Repeat every record below exactly as it appears.

####################

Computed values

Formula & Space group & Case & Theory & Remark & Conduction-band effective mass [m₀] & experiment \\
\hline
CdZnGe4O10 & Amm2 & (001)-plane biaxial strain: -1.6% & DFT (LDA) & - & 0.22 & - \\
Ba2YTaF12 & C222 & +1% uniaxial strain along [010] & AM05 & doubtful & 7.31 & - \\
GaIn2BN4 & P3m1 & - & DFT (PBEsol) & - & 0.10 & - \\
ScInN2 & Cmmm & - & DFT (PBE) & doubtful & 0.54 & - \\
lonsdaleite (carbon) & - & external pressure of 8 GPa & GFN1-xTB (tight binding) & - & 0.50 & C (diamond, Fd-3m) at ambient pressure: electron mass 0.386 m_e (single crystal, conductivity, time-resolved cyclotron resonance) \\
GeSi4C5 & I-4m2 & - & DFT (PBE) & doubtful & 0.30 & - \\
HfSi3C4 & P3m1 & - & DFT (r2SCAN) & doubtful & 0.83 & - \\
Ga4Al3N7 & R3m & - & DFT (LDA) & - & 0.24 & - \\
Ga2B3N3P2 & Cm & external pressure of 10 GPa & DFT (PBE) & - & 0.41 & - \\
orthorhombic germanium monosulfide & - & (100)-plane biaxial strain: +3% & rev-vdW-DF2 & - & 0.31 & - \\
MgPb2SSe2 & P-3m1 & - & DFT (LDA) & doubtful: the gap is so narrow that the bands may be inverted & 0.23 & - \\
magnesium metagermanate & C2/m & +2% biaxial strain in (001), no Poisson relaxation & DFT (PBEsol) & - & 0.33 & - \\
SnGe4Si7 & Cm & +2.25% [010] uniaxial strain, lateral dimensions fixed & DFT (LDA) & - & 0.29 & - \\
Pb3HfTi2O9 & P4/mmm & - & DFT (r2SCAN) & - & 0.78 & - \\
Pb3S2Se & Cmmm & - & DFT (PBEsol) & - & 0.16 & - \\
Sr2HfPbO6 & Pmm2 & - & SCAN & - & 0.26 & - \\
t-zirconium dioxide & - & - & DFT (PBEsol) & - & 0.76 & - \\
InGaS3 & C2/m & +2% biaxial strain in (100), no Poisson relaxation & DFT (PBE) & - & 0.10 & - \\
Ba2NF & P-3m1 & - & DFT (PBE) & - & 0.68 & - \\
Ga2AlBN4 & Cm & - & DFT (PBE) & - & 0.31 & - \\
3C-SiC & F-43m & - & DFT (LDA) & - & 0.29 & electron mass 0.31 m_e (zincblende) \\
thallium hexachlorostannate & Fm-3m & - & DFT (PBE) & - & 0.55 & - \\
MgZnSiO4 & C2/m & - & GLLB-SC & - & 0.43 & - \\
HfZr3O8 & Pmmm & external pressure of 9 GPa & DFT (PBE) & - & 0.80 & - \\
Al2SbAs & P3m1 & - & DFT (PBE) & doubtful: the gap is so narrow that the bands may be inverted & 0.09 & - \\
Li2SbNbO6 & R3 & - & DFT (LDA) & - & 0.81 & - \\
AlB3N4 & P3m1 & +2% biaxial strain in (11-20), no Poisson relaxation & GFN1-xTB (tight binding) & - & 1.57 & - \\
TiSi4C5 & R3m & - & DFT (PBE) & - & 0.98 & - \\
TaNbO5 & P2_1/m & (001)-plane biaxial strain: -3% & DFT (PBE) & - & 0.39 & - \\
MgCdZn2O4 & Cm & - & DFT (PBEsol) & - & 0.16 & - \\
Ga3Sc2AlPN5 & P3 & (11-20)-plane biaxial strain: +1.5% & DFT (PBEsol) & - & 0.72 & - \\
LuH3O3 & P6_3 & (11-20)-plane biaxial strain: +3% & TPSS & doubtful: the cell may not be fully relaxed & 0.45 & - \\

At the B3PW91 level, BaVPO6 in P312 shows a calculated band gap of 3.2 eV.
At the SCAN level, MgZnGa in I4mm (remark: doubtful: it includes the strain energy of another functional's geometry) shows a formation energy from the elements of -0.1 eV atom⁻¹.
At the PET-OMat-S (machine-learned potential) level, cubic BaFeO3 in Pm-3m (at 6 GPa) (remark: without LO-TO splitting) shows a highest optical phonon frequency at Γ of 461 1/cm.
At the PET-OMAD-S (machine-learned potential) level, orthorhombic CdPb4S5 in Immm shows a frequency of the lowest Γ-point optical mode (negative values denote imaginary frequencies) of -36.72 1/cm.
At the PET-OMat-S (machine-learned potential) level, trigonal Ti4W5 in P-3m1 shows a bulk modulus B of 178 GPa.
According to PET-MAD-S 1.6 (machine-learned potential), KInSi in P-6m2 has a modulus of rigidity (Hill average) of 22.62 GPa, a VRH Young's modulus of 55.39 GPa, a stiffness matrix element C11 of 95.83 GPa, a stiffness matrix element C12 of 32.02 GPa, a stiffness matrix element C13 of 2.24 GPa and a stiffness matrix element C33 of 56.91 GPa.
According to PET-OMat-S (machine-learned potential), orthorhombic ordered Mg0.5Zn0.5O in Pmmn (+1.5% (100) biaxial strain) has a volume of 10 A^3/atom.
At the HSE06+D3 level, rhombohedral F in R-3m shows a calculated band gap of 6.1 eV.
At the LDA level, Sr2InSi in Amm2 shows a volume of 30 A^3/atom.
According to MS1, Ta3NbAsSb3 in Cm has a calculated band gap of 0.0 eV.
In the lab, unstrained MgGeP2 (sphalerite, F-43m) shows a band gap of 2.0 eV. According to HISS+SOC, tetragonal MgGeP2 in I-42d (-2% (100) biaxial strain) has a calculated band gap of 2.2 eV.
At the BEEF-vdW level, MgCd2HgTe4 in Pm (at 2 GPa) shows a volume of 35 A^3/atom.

####################

## ANSWER TO THIS TASK
Computed values

Formula & Space group & Case & Theory & Remark & Conduction-band effective mass [m₀] & experiment \\
\hline
CdZnGe4O10 & Amm2 & (001)-plane biaxial strain: -1.6% & DFT (LDA) & - & 0.22 & - \\
Ba2YTaF12 & C222 & +1% uniaxial strain along [010] & AM05 & doubtful & 7.31 & - \\
GaIn2BN4 & P3m1 & - & DFT (PBEsol) & - & 0.10 & - \\
ScInN2 & Cmmm & - & DFT (PBE) & doubtful & 0.54 & - \\
lonsdaleite (carbon) & - & external pressure of 8 GPa & GFN1-xTB (tight binding) & - & 0.50 & C (diamond, Fd-3m) at ambient pressure: electron mass 0.386 m_e (single crystal, conductivity, time-resolved cyclotron resonance) \\
GeSi4C5 & I-4m2 & - & DFT (PBE) & doubtful & 0.30 & - \\
HfSi3C4 & P3m1 & - & DFT (r2SCAN) & doubtful & 0.83 & - \\
Ga4Al3N7 & R3m & - & DFT (LDA) & - & 0.24 & - \\
Ga2B3N3P2 & Cm & external pressure of 10 GPa & DFT (PBE) & - & 0.41 & - \\
orthorhombic germanium monosulfide & - & (100)-plane biaxial strain: +3% & rev-vdW-DF2 & - & 0.31 & - \\
MgPb2SSe2 & P-3m1 & - & DFT (LDA) & doubtful: the gap is so narrow that the bands may be inverted & 0.23 & - \\
magnesium metagermanate & C2/m & +2% biaxial strain in (001), no Poisson relaxation & DFT (PBEsol) & - & 0.33 & - \\
SnGe4Si7 & Cm & +2.25% [010] uniaxial strain, lateral dimensions fixed & DFT (LDA) & - & 0.29 & - \\
Pb3HfTi2O9 & P4/mmm & - & DFT (r2SCAN) & - & 0.78 & - \\
Pb3S2Se & Cmmm & - & DFT (PBEsol) & - & 0.16 & - \\
Sr2HfPbO6 & Pmm2 & - & SCAN & - & 0.26 & - \\
t-zirconium dioxide & - & - & DFT (PBEsol) & - & 0.76 & - \\
InGaS3 & C2/m & +2% biaxial strain in (100), no Poisson relaxation & DFT (PBE) & - & 0.10 & - \\
Ba2NF & P-3m1 & - & DFT (PBE) & - & 0.68 & - \\
Ga2AlBN4 & Cm & - & DFT (PBE) & - & 0.31 & - \\
3C-SiC & F-43m & - & DFT (LDA) & - & 0.29 & electron mass 0.31 m_e (zincblende) \\
thallium hexachlorostannate & Fm-3m & - & DFT (PBE) & - & 0.55 & - \\
MgZnSiO4 & C2/m & - & GLLB-SC & - & 0.43 & - \\
HfZr3O8 & Pmmm & external pressure of 9 GPa & DFT (PBE) & - & 0.80 & - \\
Al2SbAs & P3m1 & - & DFT (PBE) & doubtful: the gap is so narrow that the bands may be inverted & 0.09 & - \\
Li2SbNbO6 & R3 & - & DFT (LDA) & - & 0.81 & - \\
AlB3N4 & P3m1 & +2% biaxial strain in (11-20), no Poisson relaxation & GFN1-xTB (tight binding) & - & 1.57 & - \\
TiSi4C5 & R3m & - & DFT (PBE) & - & 0.98 & - \\
TaNbO5 & P2_1/m & (001)-plane biaxial strain: -3% & DFT (PBE) & - & 0.39 & - \\
MgCdZn2O4 & Cm & - & DFT (PBEsol) & - & 0.16 & - \\
Ga3Sc2AlPN5 & P3 & (11-20)-plane biaxial strain: +1.5% & DFT (PBEsol) & - & 0.72 & - \\
LuH3O3 & P6_3 & (11-20)-plane biaxial strain: +3% & TPSS & doubtful: the cell may not be fully relaxed & 0.45 & - \\

At the B3PW91 level, BaVPO6 in P312 shows a calculated band gap of 3.2 eV.
At the SCAN level, MgZnGa in I4mm (remark: doubtful: it includes the strain energy of another functional's geometry) shows a formation energy from the elements of -0.1 eV atom⁻¹.
At the PET-OMat-S (machine-learned potential) level, cubic BaFeO3 in Pm-3m (at 6 GPa) (remark: without LO-TO splitting) shows a highest optical phonon frequency at Γ of 461 1/cm.
At the PET-OMAD-S (machine-learned potential) level, orthorhombic CdPb4S5 in Immm shows a frequency of the lowest Γ-point optical mode (negative values denote imaginary frequencies) of -36.72 1/cm.
At the PET-OMat-S (machine-learned potential) level, trigonal Ti4W5 in P-3m1 shows a bulk modulus B of 178 GPa.
According to PET-MAD-S 1.6 (machine-learned potential), KInSi in P-6m2 has a modulus of rigidity (Hill average) of 22.62 GPa, a VRH Young's modulus of 55.39 GPa, a stiffness matrix element C11 of 95.83 GPa, a stiffness matrix element C12 of 32.02 GPa, a stiffness matrix element C13 of 2.24 GPa and a stiffness matrix element C33 of 56.91 GPa.
According to PET-OMat-S (machine-learned potential), orthorhombic ordered Mg0.5Zn0.5O in Pmmn (+1.5% (100) biaxial strain) has a volume of 10 A^3/atom.
At the HSE06+D3 level, rhombohedral F in R-3m shows a calculated band gap of 6.1 eV.
At the LDA level, Sr2InSi in Amm2 shows a volume of 30 A^3/atom.
According to MS1, Ta3NbAsSb3 in Cm has a calculated band gap of 0.0 eV.
In the lab, unstrained MgGeP2 (sphalerite, F-43m) shows a band gap of 2.0 eV. According to HISS+SOC, tetragonal MgGeP2 in I-42d (-2% (100) biaxial strain) has a calculated band gap of 2.2 eV.
At the BEEF-vdW level, MgCd2HgTe4 in Pm (at 2 GPa) shows a volume of 35 A^3/atom.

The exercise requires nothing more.